THE TASK: Please reproduce all of the entries exactly, without omitting any.

DATA LISTING:
Ir4Hf3Mg (R-3m) was studied in ML-r2SCAN+rVV10, where its shear modulus G equals 53 GPa. Within ML-r²SCAN, NiCo2Pt6 (C2/m) is found to have a shear modulus G of 88 GPa. Within ML-r²SCAN, Bi10Cu11SbTe23P (R3m) is found to have a shear modulus G of 18.7 GPa. Within ML-r²SCAN, Sc5ON4 (Immm) is found to have a shear modulus G of 165 GPa. Within ML-r²SCAN, K2Si2O5·10H2O (C2) is found to have a shear modulus G of 12.0 GPa. Ru2SeS3 (P21) was studied in ML-r2SCAN+rVV10, where its shear modulus G equals 122 GPa. Within ML-r²SCAN, Pd3Ru2 (P-62m) is found to have a shear modulus G of 84 GPa. MoGd15O16Se3S8Cl (Pm) was studied in ML-r²SCAN, where its shear modulus G equals 39.3 GPa. Within ML-r²SCAN, VBa16Ge16Si15 (R3) is found to have a shear modulus G of 32.3 GPa. Zn8Sn3Pb6Au4 (I4/mmm) was studied in ML-r²SCAN, where its shear modulus G equals 15.4 GPa. Ni8SnHf5 (R-3m) was studied in ML-r²SCAN, where its shear modulus G equals 72 GPa. PtY2Te2 (I-43m) was studied in ML-r2SCAN+rVV10, where its shear modulus G equals 24.8 GPa.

| Formula | Space group | Theory | Result |
|---|---|---|---|
| Mg2SiB48C2 | C222, No. 21 | ML-r2SCAN meta-GGA | vibrational contribution to the free energy at 600 K 87 meV atom⁻¹ |
| TlCuS4 | P212121 | ML-r2SCAN+rVV10 and r2SCAN | largest longitudinal component of the piezoelectric stress tensor in any direction 0.16 C/m² |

Estimates, from a fitted model

Columns: ML-estimated minimum direct gap [electronvolts]; ML-estimated relative permittivity; ML-estimated melting temperature [kelvin]; ML-estimated shear modulus μ [GPa]; ML-estimated thermal conductivity k [W/(m K)]
BaSm₆TiS₁₂ | 1.7, 27.0, 1700, 35, 0.73
Cr₄Fe₂O₁₅ | 2.0, 9.8, 970, 25, 3.62
C₄H₄HgN₂Te₂ | 1.9, 6.6, 540, 6.9, 1.68
K₃SbO₄ | 4.5, 7.6, 1400, 19, 2.31
AgIn₀.₉₇Sn₀.₀₃O₂ | 3.0, 9.7, 1600, 34, 5.3
Ba2NdO6Ta | 4.9, 38.9, 2700, 59, 1.98
BaMgO₃ | 4.6, 13.1, 1600, 49, 2.49
Sr₂SmVO₆ | 4.0, 18.8, 2100, 50, 2.01
P41212 SnAs2 | 0.8, 32.6, 760, 26, 7.9
Pnma TbTeBr | 2.2, 11.4, 1400, 15, 1.27
KSrDySe₃ | 3.3, 11.0, 1600, 23, 1.97
P6₃mc RbSnAs | 0.68, 12.5, 930, 15, 1.40
KPrW₂S₆ | 1.4, 13.9, 1500, 26, 1.74
MgFe₆O₁₀ | 2.3, 17.2, 1700, 69, 7.4
NiTm₂S₄ | 1.4, 16.6, 1700, 37, 1.64
Zn₀.₉₆Cu₀.₀₄O | 2.7, 9.0, 2000, 43, 19.4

Properties predicted by machine learning for real and hypothetical materials (not simulated directly)

Calculations on Ca3RuNi2 [P-1] with ML-DFT (r2SCAN) yield a formation energy of -0.03 eV/atom. Calculations on rhombohedral Nd$_{14}$Cu$_2$V$_6$S$_7$ [R-3m] with ML-DFT (r2SCAN) yield a formation energy of -1.02 eV/atom.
Learned estimates of DFT results for real and hypothetical materials

| compound | space group | system | method | remark | result |
|---|---|---|---|---|---|
| tetragonal AgIn5Se8 (001) with a tetragonal CuGaSe2 (101) overlayer | - | - | ML-r2SCAN+rVV10 with HSE06 band edges | - | valence offset (film less substrate) 0.47 eV |
| GeV2WO10 | Ibca, orthorhombic | - | ML-r2SCAN+U | - | predicted band gap 2.32 eV |
| InTi5 | Cmmm, orthorhombic | - | ML-r2SCAN | - | plasma frequency 1.92 eV |
| Cu2ZnGeSeS3 | Cm | Zn and Cu on each other's sites, charge: 0 | ML-r2SCAN | - | energy to exchange two nearby atoms 0.27 eV |
| interface of β-AlIn0.25Ga0.75O3 with β-Al1.5In0.25Ga0.25O3, coherently strained to (010)-oriented β-Al0.75Ga1.25O3 | - | - | an ML model of a dielectric-dependent hybrid + SOC | this method failed a lab check | hole barrier from the first layer into the second 0.13 eV |
| melt-quenched amorphous AlZrOx (Al:Zr = 65:35) | - | - | ML-r2SCAN+rVV10 | a learned potential made the glass | formation energy -3.39 eV/atom |
| Y3Si5 on GaSb(110) | - | - | ML-r2SCAN | - | interface energy 0.10 J/m² |
| NpP2ClO8 | C2/m | P and Np on each other's sites, charge: 0 | ML-r2SCAN | - | energy to exchange two nearby atoms 3.31 eV |
| MgNaI4 | I4/mcm, tetragonal | - | ML-r2SCAN | - | electron effective mass 1.37 m_e |
| BAlAs2 (100) surface | I-42d, tetragonal | from the bulk band edges | ML-HSE06 | - | ionization potential 5.40 eV |
| Bi2Sn3AgSr2N3 | Pmm2, orthorhombic | - | ML-r2SCAN+rVV10 | - | plasma frequency 3.70 eV |
| α-NaFeO2-type KBiS2 (10-14)/tetragonal CuInSe2 (110) | - | - | ML-r2SCAN+rVV10 | this method failed a lab check | work of separation 0.54 J/m² |
| melt-quenched amorphous Si-Y-Al-O-N (cation ratio Si:Y:Al = 90:6:4, N/(N+O) = 0.21) | - | - | ML-r2SCAN | a learned potential made the glass | static dielectric constant 5.53 |
| solid solution of boron in aluminum at a temperature of 700 K | - | - | ML-r2SCAN | - | free energy of segregation to grain boundaries -0.78 eV |
| MnUC2 | P4/nmm, tetragonal | - | ML-PBEsol | - | shear modulus 125 GPa |
| orthorhombic K2S3 (110) with a monoclinic HfZrO4 (001) [ferroelectric hafnia (100)] overlayer | - | - | ML-r2SCAN+rVV10 with HSE06 band edges | - | valence offset (film less substrate) -2.98 eV |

PROBLEM SOLUTION:
Ir4Hf3Mg (R-3m) was studied in ML-r2SCAN+rVV10, where its shear modulus G equals 53 GPa. Within ML-r²SCAN, NiCo2Pt6 (C2/m) is found to have a shear modulus G of 88 GPa. Within ML-r²SCAN, Bi10Cu11SbTe23P (R3m) is found to have a shear modulus G of 18.7 GPa. Within ML-r²SCAN, Sc5ON4 (Immm) is found to have a shear modulus G of 165 GPa. Within ML-r²SCAN, K2Si2O5·10H2O (C2) is found to have a shear modulus G of 12.0 GPa. Ru2SeS3 (P21) was studied in ML-r2SCAN+rVV10, where its shear modulus G equals 122 GPa. Within ML-r²SCAN, Pd3Ru2 (P-62m) is found to have a shear modulus G of 84 GPa. MoGd15O16Se3S8Cl (Pm) was studied in ML-r²SCAN, where its shear modulus G equals 39.3 GPa. Within ML-r²SCAN, VBa16Ge16Si15 (R3) is found to have a shear modulus G of 32.3 GPa. Zn8Sn3Pb6Au4 (I4/mmm) was studied in ML-r²SCAN, where its shear modulus G equals 15.4 GPa. Ni8SnHf5 (R-3m) was studied in ML-r²SCAN, where its shear modulus G equals 72 GPa. PtY2Te2 (I-43m) was studied in ML-r2SCAN+rVV10, where its shear modulus G equals 24.8 GPa.

| Formula | Space group | Theory | Result |
|---|---|---|---|
| Mg2SiB48C2 | C222, No. 21 | ML-r2SCAN meta-GGA | vibrational contribution to the free energy at 600 K 87 meV atom⁻¹ |
| TlCuS4 | P212121 | ML-r2SCAN+rVV10 and r2SCAN | largest longitudinal component of the piezoelectric stress tensor in any direction 0.16 C/m² |

Estimates, from a fitted model

Columns: ML-estimated minimum direct gap [electronvolts]; ML-estimated relative permittivity; ML-estimated melting temperature [kelvin]; ML-estimated shear modulus μ [GPa]; ML-estimated thermal conductivity k [W/(m K)]
BaSm₆TiS₁₂ | 1.7, 27.0, 1700, 35, 0.73
Cr₄Fe₂O₁₅ | 2.0, 9.8, 970, 25, 3.62
C₄H₄HgN₂Te₂ | 1.9, 6.6, 540, 6.9, 1.68
K₃SbO₄ | 4.5, 7.6, 1400, 19, 2.31
AgIn₀.₉₇Sn₀.₀₃O₂ | 3.0, 9.7, 1600, 34, 5.3
Ba2NdO6Ta | 4.9, 38.9, 2700, 59, 1.98
BaMgO₃ | 4.6, 13.1, 1600, 49, 2.49
Sr₂SmVO₆ | 4.0, 18.8, 2100, 50, 2.01
P41212 SnAs2 | 0.8, 32.6, 760, 26, 7.9
Pnma TbTeBr | 2.2, 11.4, 1400, 15, 1.27
KSrDySe₃ | 3.3, 11.0, 1600, 23, 1.97
P6₃mc RbSnAs | 0.68, 12.5, 930, 15, 1.40
KPrW₂S₆ | 1.4, 13.9, 1500, 26, 1.74
MgFe₆O₁₀ | 2.3, 17.2, 1700, 69, 7.4
NiTm₂S₄ | 1.4, 16.6, 1700, 37, 1.64
Zn₀.₉₆Cu₀.₀₄O | 2.7, 9.0, 2000, 43, 19.4

Properties predicted by machine learning for real and hypothetical materials (not simulated directly)

Calculations on Ca3RuNi2 [P-1] with ML-DFT (r2SCAN) yield a formation energy of -0.03 eV/atom. Calculations on rhombohedral Nd$_{14}$Cu$_2$V$_6$S$_7$ [R-3m] with ML-DFT (r2SCAN) yield a formation energy of -1.02 eV/atom.
Learned estimates of DFT results for real and hypothetical materials

| compound | space group | system | method | remark | result |
|---|---|---|---|---|---|
| tetragonal AgIn5Se8 (001) with a tetragonal CuGaSe2 (101) overlayer | - | - | ML-r2SCAN+rVV10 with HSE06 band edges | - | valence offset (film less substrate) 0.47 eV |
| GeV2WO10 | Ibca, orthorhombic | - | ML-r2SCAN+U | - | predicted band gap 2.32 eV |
| InTi5 | Cmmm, orthorhombic | - | ML-r2SCAN | - | plasma frequency 1.92 eV |
| Cu2ZnGeSeS3 | Cm | Zn and Cu on each other's sites, charge: 0 | ML-r2SCAN | - | energy to exchange two nearby atoms 0.27 eV |
| interface of β-AlIn0.25Ga0.75O3 with β-Al1.5In0.25Ga0.25O3, coherently strained to (010)-oriented β-Al0.75Ga1.25O3 | - | - | an ML model of a dielectric-dependent hybrid + SOC | this method failed a lab check | hole barrier from the first layer into the second 0.13 eV |
| melt-quenched amorphous AlZrOx (Al:Zr = 65:35) | - | - | ML-r2SCAN+rVV10 | a learned potential made the glass | formation energy -3.39 eV/atom |
| Y3Si5 on GaSb(110) | - | - | ML-r2SCAN | - | interface energy 0.10 J/m² |
| NpP2ClO8 | C2/m | P and Np on each other's sites, charge: 0 | ML-r2SCAN | - | energy to exchange two nearby atoms 3.31 eV |
| MgNaI4 | I4/mcm, tetragonal | - | ML-r2SCAN | - | electron effective mass 1.37 m_e |
| BAlAs2 (100) surface | I-42d, tetragonal | from the bulk band edges | ML-HSE06 | - | ionization potential 5.40 eV |
| Bi2Sn3AgSr2N3 | Pmm2, orthorhombic | - | ML-r2SCAN+rVV10 | - | plasma frequency 3.70 eV |
| α-NaFeO2-type KBiS2 (10-14)/tetragonal CuInSe2 (110) | - | - | ML-r2SCAN+rVV10 | this method failed a lab check | work of separation 0.54 J/m² |
| melt-quenched amorphous Si-Y-Al-O-N (cation ratio Si:Y:Al = 90:6:4, N/(N+O) = 0.21) | - | - | ML-r2SCAN | a learned potential made the glass | static dielectric constant 5.53 |
| solid solution of boron in aluminum at a temperature of 700 K | - | - | ML-r2SCAN | - | free energy of segregation to grain boundaries -0.78 eV |
| MnUC2 | P4/nmm, tetragonal | - | ML-PBEsol | - | shear modulus 125 GPa |
| orthorhombic K2S3 (110) with a monoclinic HfZrO4 (001) [ferroelectric hafnia (100)] overlayer | - | - | ML-r2SCAN+rVV10 with HSE06 band edges | - | valence offset (film less substrate) -2.98 eV |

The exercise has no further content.